▶ _Task requirements_
Below is a listing. Gather each line of it that contains "PBEsol".

▶ _Records supplied_

Relaxed structures: Zr10MnSb5

One point defect at a time was put into Zr10MnSb5: Zr vacancy (15-fold site); Sb vacancy (next to 10 Zr). The perfect cell has 32 atoms. Its lattice was held, and the atoms relaxed.

Zr10MnSb5 (C2), spin-polarized, relaxed in r2SCAN:
{"group": "C2", "cell": {"a": 12.507, "b": 11.193, "c": 5.581, "beta": 116.5}, "sites": [["Mn", "2a", 0, 0, 0], ["Sb", "2b", 0, 0, 0.5], ["Sb", "4c", 0.1629, 0.3371, 0.413], ["Sb", "4c", 0.1629, 0.6629, 0.9129], ["Zr", "2a", 0, 0.5, 0], ["Zr", "2b", 0, 0.5, 0.5], ["Zr", "4c", 0.0775, 0.7829, 0.3202], ["Zr", "4c", 0.0775, 0.217, 0.835], ["Zr", "4c", 0.2171, 0.0775, 0.4597], ["Zr", "4c", 0.2171, 0.9225, 0.9745]]}

Zr10MnSb5 (C2), spin-polarized, relaxed in PBEsol:
{"group": "C2", "cell": {"a": 12.345, "b": 11.066, "c": 5.471, "beta": 116.31}, "sites": [["Mn", "2a", 0, 0.0001, 0], ["Sb", "2b", 0, 0.0001, 0.5], ["Sb", "4c", 0.1635, 0.6635, 0.9134], ["Sb", "4c", 0.1636, 0.3364, 0.4135], ["Zr", "2a", 0, 0.5, 0], ["Zr", "2b", 0, 0.4999, 0.5], ["Zr", "4c", 0.0766, 0.7859, 0.3172], ["Zr", "4c", 0.0767, 0.2142, 0.8359], ["Zr", "4c", 0.2141, 0.9233, 0.9733], ["Zr", "4c", 0.2142, 0.0766, 0.4548]]}

A neutral Zr vacancy (15-fold site) in Zr10MnSb5 (C2), 32-atom cell, spin-polarized, relaxed in r2SCAN:
31
Lattice="5.5965 5.5965 -2.7904 -5.5965 5.5965 2.7904 0 0 11.1617" pbc="T T T"
Zr 3.176 4.737 -1.422
Mn -0.009 0.012 0.007
Sb 1.843 3.808 1.31
Zr -0.841 2.459 1.378
Sb -1.844 7.43 1.391
Zr 0.848 8.788 1.361
Zr 3.125 6.472 1.467
Zr -0.012 5.632 2.778
Sb 0.041 0.077 2.855
Zr 3.139 4.672 4.128
Zr -3.164 6.486 4.137
Sb -1.805 3.782 4.183
Sb 1.854 7.39 4.211
Zr -0.85 8.748 4.231
Zr -0.004 5.632 5.603
Sb 5.58 5.582 5.557
Mn 0 11.155 5.577
Zr -0.818 2.428 6.871
Zr 0.858 8.716 6.938
Sb 1.855 3.789 7.024
Zr -3.124 4.652 7.002
Zr 3.176 6.467 7.018
Sb -1.893 7.387 6.973
Zr -0.002 5.603 8.36
Zr -3.163 6.465 9.72
Zr 0.837 2.43 9.79
Sb -1.841 3.78 9.778
Sb 1.837 7.416 9.762
Zr -0.857 8.746 9.805
Zr -0.025 5.629 11.154
Zr -3.179 4.726 12.615

A neutral Zr vacancy (15-fold site) in Zr10MnSb5 (C2), 32-atom cell, spin-polarized, relaxed in PBEsol:
31
Lattice="5.5331 5.5331 -2.7355 -5.5331 5.5331 2.7355 0 0 10.9419" pbc="T T T"
Zr 3.203 4.712 -1.405
Mn -0.004 0.021 0.026
Zr -0.82 2.388 1.306
Sb 1.822 3.752 1.269
Zr 0.829 8.759 1.335
Zr 3.117 6.396 1.433
Sb -1.826 7.361 1.352
Zr -0.009 5.573 2.719
Sb 0.062 0.141 2.878
Zr 3.182 4.653 4.013
Zr -3.164 6.399 4.048
Sb -1.783 3.729 4.095
Sb 1.849 7.321 4.126
Zr -0.828 8.718 4.176
Zr -0.016 5.576 5.493
Mn -0.112 10.849 5.511
Zr -0.759 2.293 6.647
Sb -1.908 7.309 6.85
Zr 0.83 8.682 6.791
Sb 1.841 3.74 6.87
Zr -3.129 4.624 6.893
Zr 3.167 6.387 6.882
Zr -0.001 5.526 8.185
Sb -0.006 11.047 8.212
Zr -3.178 6.361 9.525
Zr 0.827 2.386 9.574
Sb -1.823 3.728 9.587
Sb 1.816 7.34 9.577
Zr -0.844 8.674 9.627
Zr -0.03 5.568 10.934
Zr -3.153 4.676 12.385

A neutral Sb vacancy (next to 10 Zr) in Zr10MnSb5 (C2), 32-atom cell, spin-polarized, relaxed in r2SCAN:
31
Lattice="5.5965 5.5965 -2.7904 -5.5965 5.5965 2.7904 0 0 11.1617" pbc="T T T"
Zr 3.187 4.742 -1.438
Zr 0.002 5.59 0.038
Zr -0.845 2.415 1.292
Zr 1.01 8.84 1.34
Sb 1.848 3.808 1.4
Zr 3.225 6.569 1.431
Sb -1.748 7.451 1.429
Mn -5.555 5.591 2.782
Zr -0.204 5.36 2.885
Zr 3.165 4.733 4.135
Zr -3.139 6.472 4.126
Sb 1.753 7.372 4.101
Zr 0.831 2.462 4.25
Zr -0.868 8.792 4.224
Mn -0.012 0.034 5.584
Zr -0.144 5.487 5.552
Sb -5.571 5.62 5.576
Zr 0.864 8.747 6.913
Zr -0.888 2.425 6.969
Sb 1.834 3.773 6.974
Zr 3.16 6.47 7.01
Sb -1.861 7.435 6.978
Zr -3.19 4.723 7.074
Zr -0.003 5.611 8.326
Sb -0.005 11.184 8.369
Zr 0.906 2.435 9.789
Sb -1.803 3.783 9.759
Zr -3.155 6.474 9.751
Sb 1.848 7.423 9.819
Zr -0.851 8.758 9.822
Zr -3.155 4.744 12.561

A neutral Sb vacancy (next to 10 Zr) in Zr10MnSb5 (C2), 32-atom cell, spin-polarized, relaxed in PBEsol:
31
Lattice="5.5331 5.5331 -2.7355 -5.5331 5.5331 2.7355 0 0 10.9419" pbc="T T T"
Zr 3.191 4.694 -1.422
Zr 0.007 5.535 0.023
Zr -0.821 2.355 1.261
Zr 1.03 8.816 1.267
Sb 1.818 3.786 1.38
Zr 3.239 6.511 1.419
Sb -1.707 7.36 1.418
Sb 0.025 0.024 2.729
Mn -5.472 5.515 2.736
Zr -0.29 5.199 2.877
Zr 3.153 4.691 4.048
Zr -3.155 6.418 4.031
Sb 1.71 7.286 3.999
Zr 0.825 2.38 4.2
Zr -0.86 8.736 4.154
Mn -0.03 0.059 5.46
Zr -0.109 5.443 5.47
Zr -0.885 2.366 6.833
Sb -1.839 7.359 6.834
Zr 0.845 8.681 6.761
Sb 1.817 3.714 6.851
Zr -3.18 4.677 6.93
Zr 3.154 6.383 6.872
Zr -0.004 5.55 8.163
Sb -0.008 11.057 8.203
Zr 0.901 2.367 9.603
Sb -1.783 3.73 9.561
Zr -3.151 6.383 9.552
Sb 1.838 7.342 9.605
Zr -0.826 8.685 9.632
Zr -3.154 4.702 12.31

▶ _Solved exercise_
Zr10MnSb5 (C2), spin-polarized, relaxed in PBEsol:
A neutral Zr vacancy (15-fold site) in Zr10MnSb5 (C2), 32-atom cell, spin-polarized, relaxed in PBEsol:
A neutral Sb vacancy (next to 10 Zr) in Zr10MnSb5 (C2), 32-atom cell, spin-polarized, relaxed in PBEsol:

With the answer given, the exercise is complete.